> **WHAT THE TASK ASKS**
Only one portion of the data is to be written out: from the line bearing "Si -7.629 -7.073 -0.065" through the line bearing "N -1.803 -8.638 -8.964". Write it exactly as it appears.

> **DATA IN THIS EXERCISE**
--- START ---

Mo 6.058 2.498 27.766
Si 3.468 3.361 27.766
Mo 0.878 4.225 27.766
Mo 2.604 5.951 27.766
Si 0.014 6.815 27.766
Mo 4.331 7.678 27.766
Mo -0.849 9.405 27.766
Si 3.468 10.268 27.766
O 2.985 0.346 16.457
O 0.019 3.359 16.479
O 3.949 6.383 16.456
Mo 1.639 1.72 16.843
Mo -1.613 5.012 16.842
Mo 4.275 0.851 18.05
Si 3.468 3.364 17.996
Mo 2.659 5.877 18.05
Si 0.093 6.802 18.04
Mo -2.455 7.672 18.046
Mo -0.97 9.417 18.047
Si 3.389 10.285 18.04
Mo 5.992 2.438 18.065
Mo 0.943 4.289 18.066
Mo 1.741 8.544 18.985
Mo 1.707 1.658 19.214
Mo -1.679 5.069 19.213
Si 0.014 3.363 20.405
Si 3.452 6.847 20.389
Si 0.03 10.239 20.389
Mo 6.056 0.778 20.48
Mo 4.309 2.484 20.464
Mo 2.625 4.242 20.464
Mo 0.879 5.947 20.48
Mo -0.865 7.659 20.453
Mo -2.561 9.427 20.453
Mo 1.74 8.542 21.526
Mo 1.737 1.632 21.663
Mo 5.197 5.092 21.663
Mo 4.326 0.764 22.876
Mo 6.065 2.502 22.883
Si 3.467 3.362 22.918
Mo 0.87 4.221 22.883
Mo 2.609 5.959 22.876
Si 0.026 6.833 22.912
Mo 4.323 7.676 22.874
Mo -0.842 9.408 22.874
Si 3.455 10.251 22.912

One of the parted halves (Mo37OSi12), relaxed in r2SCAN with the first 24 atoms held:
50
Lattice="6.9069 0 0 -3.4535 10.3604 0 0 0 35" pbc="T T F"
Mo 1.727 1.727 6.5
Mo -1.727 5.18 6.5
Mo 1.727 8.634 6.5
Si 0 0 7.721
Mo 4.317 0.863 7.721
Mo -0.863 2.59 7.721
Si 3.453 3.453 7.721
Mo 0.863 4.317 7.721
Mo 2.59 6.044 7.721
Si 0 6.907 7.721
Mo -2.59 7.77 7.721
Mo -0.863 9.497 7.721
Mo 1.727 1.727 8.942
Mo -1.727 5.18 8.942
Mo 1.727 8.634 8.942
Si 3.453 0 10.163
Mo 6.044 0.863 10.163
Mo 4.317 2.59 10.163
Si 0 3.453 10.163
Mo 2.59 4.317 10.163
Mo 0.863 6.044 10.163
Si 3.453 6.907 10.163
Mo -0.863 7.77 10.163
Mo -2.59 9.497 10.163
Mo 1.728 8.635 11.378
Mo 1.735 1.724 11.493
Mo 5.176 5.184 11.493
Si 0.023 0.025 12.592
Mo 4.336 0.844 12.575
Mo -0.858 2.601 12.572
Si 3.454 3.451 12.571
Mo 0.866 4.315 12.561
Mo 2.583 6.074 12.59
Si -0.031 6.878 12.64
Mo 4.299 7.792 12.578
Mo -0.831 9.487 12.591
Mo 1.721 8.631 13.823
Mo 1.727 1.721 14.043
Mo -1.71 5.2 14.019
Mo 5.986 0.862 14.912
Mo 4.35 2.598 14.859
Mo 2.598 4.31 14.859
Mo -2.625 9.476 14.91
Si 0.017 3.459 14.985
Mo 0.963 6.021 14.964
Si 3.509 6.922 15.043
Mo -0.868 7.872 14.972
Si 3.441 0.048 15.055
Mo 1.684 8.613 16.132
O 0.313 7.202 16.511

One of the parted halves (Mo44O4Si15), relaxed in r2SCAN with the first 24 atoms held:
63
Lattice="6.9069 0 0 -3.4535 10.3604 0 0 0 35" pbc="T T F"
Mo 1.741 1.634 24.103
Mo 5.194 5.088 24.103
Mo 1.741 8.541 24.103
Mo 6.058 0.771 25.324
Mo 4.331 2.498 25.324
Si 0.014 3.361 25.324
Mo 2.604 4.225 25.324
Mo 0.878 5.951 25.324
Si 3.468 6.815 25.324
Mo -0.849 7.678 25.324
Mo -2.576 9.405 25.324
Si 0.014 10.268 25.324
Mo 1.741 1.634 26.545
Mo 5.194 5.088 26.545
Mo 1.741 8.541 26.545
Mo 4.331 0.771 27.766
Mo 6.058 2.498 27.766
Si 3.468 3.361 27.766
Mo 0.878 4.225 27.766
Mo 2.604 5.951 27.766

--- END ---
--- START ---

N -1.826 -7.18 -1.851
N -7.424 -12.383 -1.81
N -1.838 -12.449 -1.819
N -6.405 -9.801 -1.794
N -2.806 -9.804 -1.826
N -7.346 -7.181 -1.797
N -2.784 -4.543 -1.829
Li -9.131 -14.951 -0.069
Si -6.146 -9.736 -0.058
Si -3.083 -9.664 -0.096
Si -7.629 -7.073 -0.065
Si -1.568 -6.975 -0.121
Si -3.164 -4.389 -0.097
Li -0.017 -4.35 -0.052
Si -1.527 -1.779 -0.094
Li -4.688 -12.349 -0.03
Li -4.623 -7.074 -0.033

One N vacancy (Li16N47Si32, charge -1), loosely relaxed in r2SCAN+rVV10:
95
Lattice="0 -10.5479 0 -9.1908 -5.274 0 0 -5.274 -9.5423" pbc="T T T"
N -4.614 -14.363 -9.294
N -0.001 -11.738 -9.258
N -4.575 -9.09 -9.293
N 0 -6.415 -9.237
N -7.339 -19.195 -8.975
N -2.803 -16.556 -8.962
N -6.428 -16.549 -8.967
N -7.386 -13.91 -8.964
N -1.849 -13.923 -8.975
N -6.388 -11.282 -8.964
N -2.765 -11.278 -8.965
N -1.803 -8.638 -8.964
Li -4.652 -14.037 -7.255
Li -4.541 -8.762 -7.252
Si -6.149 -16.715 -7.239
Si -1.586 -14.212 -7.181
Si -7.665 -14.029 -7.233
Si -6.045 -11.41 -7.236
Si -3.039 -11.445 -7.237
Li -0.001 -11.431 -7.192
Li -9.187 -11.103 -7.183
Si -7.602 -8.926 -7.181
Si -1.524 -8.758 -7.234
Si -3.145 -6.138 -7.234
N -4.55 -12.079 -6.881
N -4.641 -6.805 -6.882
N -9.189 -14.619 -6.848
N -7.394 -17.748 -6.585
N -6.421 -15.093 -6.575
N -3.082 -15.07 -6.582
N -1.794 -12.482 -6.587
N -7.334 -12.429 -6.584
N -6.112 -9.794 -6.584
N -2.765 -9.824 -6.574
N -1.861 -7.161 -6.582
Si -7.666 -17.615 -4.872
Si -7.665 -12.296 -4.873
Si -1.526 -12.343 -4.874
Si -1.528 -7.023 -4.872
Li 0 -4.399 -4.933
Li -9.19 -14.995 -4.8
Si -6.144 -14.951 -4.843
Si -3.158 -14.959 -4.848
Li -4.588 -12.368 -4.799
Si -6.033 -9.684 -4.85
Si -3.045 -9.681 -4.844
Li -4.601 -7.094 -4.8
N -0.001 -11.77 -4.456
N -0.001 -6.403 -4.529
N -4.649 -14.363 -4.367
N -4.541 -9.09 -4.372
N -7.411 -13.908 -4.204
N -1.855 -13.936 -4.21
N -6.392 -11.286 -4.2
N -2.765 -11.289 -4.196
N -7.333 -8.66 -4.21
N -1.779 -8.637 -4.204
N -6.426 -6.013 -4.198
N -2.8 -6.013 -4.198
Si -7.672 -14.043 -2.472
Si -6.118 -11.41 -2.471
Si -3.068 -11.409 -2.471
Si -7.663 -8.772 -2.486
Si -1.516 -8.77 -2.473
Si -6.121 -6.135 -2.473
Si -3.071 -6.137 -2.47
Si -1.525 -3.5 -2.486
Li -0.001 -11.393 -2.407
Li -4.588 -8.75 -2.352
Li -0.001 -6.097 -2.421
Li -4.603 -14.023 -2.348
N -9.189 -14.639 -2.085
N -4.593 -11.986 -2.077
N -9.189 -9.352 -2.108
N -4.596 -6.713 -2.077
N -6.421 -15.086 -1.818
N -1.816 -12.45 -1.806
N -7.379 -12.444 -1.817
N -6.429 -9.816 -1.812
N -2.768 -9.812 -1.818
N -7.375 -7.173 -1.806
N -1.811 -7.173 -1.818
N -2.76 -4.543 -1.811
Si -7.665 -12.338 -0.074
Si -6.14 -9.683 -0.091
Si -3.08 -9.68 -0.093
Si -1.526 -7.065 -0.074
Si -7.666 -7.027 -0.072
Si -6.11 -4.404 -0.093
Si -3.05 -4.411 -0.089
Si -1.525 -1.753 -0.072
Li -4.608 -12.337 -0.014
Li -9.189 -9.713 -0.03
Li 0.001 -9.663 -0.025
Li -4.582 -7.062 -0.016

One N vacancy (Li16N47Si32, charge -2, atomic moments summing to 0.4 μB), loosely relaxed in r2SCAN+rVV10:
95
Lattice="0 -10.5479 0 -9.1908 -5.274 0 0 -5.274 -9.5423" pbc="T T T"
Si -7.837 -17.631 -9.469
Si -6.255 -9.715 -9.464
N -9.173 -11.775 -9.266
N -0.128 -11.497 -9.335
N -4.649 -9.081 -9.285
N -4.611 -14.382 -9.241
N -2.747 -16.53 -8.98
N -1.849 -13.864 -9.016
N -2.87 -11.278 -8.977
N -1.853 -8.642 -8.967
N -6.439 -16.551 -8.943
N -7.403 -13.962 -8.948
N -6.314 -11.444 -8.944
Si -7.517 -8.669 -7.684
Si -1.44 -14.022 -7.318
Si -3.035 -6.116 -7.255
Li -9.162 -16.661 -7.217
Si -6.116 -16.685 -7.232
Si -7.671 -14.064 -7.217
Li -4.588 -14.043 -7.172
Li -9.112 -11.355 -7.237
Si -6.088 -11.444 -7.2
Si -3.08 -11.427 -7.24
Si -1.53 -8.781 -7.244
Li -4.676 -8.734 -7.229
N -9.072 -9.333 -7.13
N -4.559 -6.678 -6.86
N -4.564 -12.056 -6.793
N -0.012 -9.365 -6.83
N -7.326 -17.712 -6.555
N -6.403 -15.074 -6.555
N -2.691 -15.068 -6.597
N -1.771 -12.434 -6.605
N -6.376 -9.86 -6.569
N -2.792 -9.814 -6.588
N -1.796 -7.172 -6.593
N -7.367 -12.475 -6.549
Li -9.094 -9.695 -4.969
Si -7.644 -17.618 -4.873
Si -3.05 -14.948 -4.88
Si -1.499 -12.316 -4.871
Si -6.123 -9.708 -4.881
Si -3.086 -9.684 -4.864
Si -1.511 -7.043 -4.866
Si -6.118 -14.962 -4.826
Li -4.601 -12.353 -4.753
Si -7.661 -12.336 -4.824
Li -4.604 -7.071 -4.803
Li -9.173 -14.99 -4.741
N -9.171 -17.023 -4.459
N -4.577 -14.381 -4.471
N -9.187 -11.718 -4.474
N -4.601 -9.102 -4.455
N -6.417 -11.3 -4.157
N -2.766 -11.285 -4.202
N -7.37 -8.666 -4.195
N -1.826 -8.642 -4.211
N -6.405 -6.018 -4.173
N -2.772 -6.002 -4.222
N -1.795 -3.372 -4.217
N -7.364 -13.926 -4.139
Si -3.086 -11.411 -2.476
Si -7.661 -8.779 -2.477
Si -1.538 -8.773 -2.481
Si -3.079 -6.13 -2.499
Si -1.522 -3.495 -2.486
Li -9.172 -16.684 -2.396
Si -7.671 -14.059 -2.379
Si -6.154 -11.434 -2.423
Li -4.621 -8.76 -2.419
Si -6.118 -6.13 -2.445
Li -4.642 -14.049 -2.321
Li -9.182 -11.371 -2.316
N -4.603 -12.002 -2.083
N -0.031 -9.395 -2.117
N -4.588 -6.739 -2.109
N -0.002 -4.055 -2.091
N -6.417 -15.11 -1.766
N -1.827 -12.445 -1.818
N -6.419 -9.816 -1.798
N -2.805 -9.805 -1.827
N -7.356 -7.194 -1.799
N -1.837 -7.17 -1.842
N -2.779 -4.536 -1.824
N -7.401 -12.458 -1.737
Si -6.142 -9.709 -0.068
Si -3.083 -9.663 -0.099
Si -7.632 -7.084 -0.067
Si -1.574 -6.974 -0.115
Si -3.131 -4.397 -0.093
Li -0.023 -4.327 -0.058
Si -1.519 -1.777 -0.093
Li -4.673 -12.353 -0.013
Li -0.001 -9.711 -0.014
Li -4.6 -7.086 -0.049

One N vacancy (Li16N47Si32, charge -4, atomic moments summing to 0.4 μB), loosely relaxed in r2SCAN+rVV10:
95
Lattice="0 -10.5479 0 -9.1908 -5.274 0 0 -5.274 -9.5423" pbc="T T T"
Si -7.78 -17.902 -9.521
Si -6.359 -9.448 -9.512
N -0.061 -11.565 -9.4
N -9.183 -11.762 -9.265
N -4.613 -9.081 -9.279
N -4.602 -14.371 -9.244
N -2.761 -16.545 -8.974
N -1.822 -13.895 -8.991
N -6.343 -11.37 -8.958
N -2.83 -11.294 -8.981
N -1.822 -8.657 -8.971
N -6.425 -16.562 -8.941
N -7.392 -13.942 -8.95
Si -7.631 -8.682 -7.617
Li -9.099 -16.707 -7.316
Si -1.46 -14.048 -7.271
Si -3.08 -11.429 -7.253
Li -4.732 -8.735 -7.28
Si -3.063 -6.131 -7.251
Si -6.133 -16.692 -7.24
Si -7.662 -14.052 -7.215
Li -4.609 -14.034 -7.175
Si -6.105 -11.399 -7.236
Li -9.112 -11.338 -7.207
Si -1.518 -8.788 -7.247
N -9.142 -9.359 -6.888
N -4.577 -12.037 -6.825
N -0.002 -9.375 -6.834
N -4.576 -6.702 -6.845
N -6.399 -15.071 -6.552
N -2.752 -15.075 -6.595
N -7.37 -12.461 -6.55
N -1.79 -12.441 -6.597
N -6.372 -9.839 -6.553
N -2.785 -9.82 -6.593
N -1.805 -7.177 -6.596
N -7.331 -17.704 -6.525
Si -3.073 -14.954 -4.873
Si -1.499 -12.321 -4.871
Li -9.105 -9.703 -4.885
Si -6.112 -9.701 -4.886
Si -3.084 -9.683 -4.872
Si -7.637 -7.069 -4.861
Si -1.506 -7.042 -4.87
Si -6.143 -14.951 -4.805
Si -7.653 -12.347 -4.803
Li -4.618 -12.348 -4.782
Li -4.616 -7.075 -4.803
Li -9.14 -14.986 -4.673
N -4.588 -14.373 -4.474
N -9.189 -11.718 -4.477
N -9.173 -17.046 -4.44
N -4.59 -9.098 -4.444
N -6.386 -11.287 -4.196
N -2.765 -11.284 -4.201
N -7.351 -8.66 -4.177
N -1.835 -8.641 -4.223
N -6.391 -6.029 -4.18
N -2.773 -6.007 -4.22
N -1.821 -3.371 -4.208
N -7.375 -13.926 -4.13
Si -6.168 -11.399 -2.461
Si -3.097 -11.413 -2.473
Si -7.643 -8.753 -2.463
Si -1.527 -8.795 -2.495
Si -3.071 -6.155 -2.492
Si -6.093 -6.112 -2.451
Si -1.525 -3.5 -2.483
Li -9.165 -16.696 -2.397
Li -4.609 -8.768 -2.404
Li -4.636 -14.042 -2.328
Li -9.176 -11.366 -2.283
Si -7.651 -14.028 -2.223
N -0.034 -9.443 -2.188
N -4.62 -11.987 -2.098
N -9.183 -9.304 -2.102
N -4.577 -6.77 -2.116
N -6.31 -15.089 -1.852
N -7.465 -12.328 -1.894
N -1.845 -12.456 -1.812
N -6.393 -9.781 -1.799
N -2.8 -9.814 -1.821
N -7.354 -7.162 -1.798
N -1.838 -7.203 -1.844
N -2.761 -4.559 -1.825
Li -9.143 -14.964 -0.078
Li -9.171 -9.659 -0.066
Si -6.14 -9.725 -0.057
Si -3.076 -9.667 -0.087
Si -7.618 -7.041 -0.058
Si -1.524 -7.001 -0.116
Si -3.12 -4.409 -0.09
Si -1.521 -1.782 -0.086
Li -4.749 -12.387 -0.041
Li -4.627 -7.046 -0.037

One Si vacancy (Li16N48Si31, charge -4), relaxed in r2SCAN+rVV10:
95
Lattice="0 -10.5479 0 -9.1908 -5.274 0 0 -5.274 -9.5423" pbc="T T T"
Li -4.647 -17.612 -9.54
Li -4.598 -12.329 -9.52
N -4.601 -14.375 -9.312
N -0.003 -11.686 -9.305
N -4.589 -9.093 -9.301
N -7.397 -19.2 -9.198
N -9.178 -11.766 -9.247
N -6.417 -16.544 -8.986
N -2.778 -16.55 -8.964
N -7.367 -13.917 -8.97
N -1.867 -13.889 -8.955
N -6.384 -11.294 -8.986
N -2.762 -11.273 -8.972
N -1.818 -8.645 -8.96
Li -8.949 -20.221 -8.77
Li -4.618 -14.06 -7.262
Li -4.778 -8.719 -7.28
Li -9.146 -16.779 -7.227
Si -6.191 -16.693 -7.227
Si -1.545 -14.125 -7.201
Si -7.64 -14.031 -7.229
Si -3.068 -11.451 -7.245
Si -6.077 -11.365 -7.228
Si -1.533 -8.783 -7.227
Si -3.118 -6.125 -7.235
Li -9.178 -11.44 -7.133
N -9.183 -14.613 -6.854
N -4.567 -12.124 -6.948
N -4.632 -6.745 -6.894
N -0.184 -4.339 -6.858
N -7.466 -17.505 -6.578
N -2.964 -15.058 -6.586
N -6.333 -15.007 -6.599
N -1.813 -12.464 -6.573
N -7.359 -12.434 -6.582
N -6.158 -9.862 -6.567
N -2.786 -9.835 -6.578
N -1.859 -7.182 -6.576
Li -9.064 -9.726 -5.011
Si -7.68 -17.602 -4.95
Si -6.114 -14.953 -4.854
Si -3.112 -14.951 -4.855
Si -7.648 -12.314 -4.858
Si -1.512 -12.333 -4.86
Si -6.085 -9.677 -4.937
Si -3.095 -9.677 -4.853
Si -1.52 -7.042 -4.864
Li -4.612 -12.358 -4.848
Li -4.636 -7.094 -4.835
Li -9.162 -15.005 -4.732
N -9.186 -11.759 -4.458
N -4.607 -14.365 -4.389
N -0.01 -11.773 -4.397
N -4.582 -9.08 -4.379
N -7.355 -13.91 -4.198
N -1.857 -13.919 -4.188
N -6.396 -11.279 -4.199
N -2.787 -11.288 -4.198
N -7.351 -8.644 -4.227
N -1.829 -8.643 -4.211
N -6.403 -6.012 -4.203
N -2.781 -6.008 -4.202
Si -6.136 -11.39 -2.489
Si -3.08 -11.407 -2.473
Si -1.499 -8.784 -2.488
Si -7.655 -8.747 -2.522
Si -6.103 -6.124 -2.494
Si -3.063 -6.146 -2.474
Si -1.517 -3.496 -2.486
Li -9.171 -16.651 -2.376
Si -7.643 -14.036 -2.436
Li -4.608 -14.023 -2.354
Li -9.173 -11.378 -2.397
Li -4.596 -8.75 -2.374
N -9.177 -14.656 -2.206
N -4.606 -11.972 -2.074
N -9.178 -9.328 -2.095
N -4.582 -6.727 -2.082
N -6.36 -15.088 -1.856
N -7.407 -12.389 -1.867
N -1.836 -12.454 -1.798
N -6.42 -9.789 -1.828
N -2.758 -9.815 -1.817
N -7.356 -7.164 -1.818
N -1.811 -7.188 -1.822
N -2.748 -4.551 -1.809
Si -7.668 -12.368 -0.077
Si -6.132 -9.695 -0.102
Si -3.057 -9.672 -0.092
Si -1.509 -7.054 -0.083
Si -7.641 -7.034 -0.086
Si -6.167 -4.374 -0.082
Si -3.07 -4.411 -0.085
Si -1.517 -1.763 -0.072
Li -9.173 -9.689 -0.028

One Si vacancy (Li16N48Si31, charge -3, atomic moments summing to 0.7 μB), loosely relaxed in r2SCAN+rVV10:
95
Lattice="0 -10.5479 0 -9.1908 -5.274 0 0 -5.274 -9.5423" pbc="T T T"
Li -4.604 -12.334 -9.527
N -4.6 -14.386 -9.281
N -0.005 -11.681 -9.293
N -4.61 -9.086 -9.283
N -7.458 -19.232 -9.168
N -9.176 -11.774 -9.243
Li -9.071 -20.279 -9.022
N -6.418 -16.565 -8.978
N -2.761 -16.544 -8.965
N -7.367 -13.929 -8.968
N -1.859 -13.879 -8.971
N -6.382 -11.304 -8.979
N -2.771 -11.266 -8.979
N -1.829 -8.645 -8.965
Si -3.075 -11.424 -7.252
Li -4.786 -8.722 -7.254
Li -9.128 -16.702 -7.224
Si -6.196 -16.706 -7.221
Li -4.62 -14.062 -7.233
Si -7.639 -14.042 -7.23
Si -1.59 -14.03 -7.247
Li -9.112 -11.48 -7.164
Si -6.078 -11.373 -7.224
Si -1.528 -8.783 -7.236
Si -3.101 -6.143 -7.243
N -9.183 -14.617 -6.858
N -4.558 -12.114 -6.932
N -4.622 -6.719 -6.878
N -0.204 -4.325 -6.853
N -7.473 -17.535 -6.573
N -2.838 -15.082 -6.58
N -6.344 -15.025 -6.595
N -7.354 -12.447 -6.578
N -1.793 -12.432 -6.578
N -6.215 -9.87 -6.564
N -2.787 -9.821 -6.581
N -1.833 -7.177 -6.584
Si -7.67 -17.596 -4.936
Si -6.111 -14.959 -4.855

--- END ---

> **RESULT**
Si -7.629 -7.073 -0.065
Si -1.568 -6.975 -0.121
Si -3.164 -4.389 -0.097
Li -0.017 -4.35 -0.052
Si -1.527 -1.779 -0.094
Li -4.688 -12.349 -0.03
Li -4.623 -7.074 -0.033

One N vacancy (Li16N47Si32, charge -1), loosely relaxed in r2SCAN+rVV10:
95
Lattice="0 -10.5479 0 -9.1908 -5.274 0 0 -5.274 -9.5423" pbc="T T T"
N -4.614 -14.363 -9.294
N -0.001 -11.738 -9.258
N -4.575 -9.09 -9.293
N 0 -6.415 -9.237
N -7.339 -19.195 -8.975
N -2.803 -16.556 -8.962
N -6.428 -16.549 -8.967
N -7.386 -13.91 -8.964
N -1.849 -13.923 -8.975
N -6.388 -11.282 -8.964
N -2.765 -11.278 -8.965
N -1.803 -8.638 -8.964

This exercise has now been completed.